EXERCISE DIRECTIONS
Each line below from the one containing "Calculations on CuGaSe2" through the one containing "Calculations on LaAl2Si2" should be output exactly as it stands, and no other line should appear.

TASK DATA
DFT results

Calculations on CuGaSe2 (CGSe) (P3m1) with HSEsol yield a density of states within about 0.2 eV of the Fermi level of 0.053 states/eV per atom.

Calculations on LaAl2Si2 (P-3m1) with r²SCAN+D3(BJ) yield a density of states within about 0.2 eV of the Fermi level of 0.358 states/eV per atom.

Calculations on TaW5Mo2 (I4/mmm) with AM05 yield a density of states within about 0.2 eV of the Fermi level of 0.451 states/eV per atom.

With SOGGA, we obtain for ordered Hf2Se0.5S0.5 (P-6m2) a density of states within about 0.2 eV of the Fermi level of 0.454 states/eV per atom.

With r2SCAN, we obtain for Ba2NiCu (Amm2) (keeping the Ba2PtCu lattice) a density of states within about 0.2 eV of the Fermi level of 0.726 states/eV per atom and a mean Fermi velocity of 3.459 10⁵ m/s.

Calculations on Mn3Pb (P63/mmc) with HSE06 yield a density of states within about 0.2 eV of the Fermi level of 0.461 states/eV per atom, a spin polarisation near the Fermi level of -48.47 %, a shear modulus (Hill average) of 30.35 GPa, a Young's modulus (Hill average) of 76.24 GPa, an elastic constant C11 of 85.17 GPa and an elastic constant C12 of 42.85 GPa.

Calculations on La2NiSi (R3m) (on the lattice of La2NiGa) with HSE06 (remark: doubtful: it relaxed to a cell whose proportions differ from the given one's by over 8%) yield a density of states within about 0.2 eV of the Fermi level of 0.614 states/eV per atom and a mean Fermi velocity of 2.105 10⁵ m/s.

With AM05, we obtain for Ti2TaVC2 (Cm) a density of states within about 0.2 eV of the Fermi level of 0.740 states/eV per atom.

Calculations on Pd2CdZn6 (P-62m) with WC yield a density of states within about 0.2 eV of the Fermi level of 0.310 states/eV per atom.

With MS1, we obtain for Pt2Zn2Sn (P-3m1) a density of states within about 0.2 eV of the Fermi level of 0.371 states/eV per atom.

Calculations on Ti3VC2N2 (P4mm) with PBEsol yield a density of states within about 0.2 eV of the Fermi level of 0.383 states/eV per atom, a shear modulus (Hill average) of 207.7 GPa, a Young's modulus (Hill average) of 504.4 GPa, an elastic constant C11 of 576.3 GPa, an elastic constant C12 of 206.0 GPa and an elastic constant C13 of 119.4 GPa.

Calculations on B4P2NSb (P-4m2) with r2SCAN yield a density of states within about 0.2 eV of the Fermi level of 0.042 states/eV per atom.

YOUR SOLUTION
Calculations on CuGaSe2 (CGSe) (P3m1) with HSEsol yield a density of states within about 0.2 eV of the Fermi level of 0.053 states/eV per atom.

Calculations on LaAl2Si2 (P-3m1) with r²SCAN+D3(BJ) yield a density of states within about 0.2 eV of the Fermi level of 0.358 states/eV per atom.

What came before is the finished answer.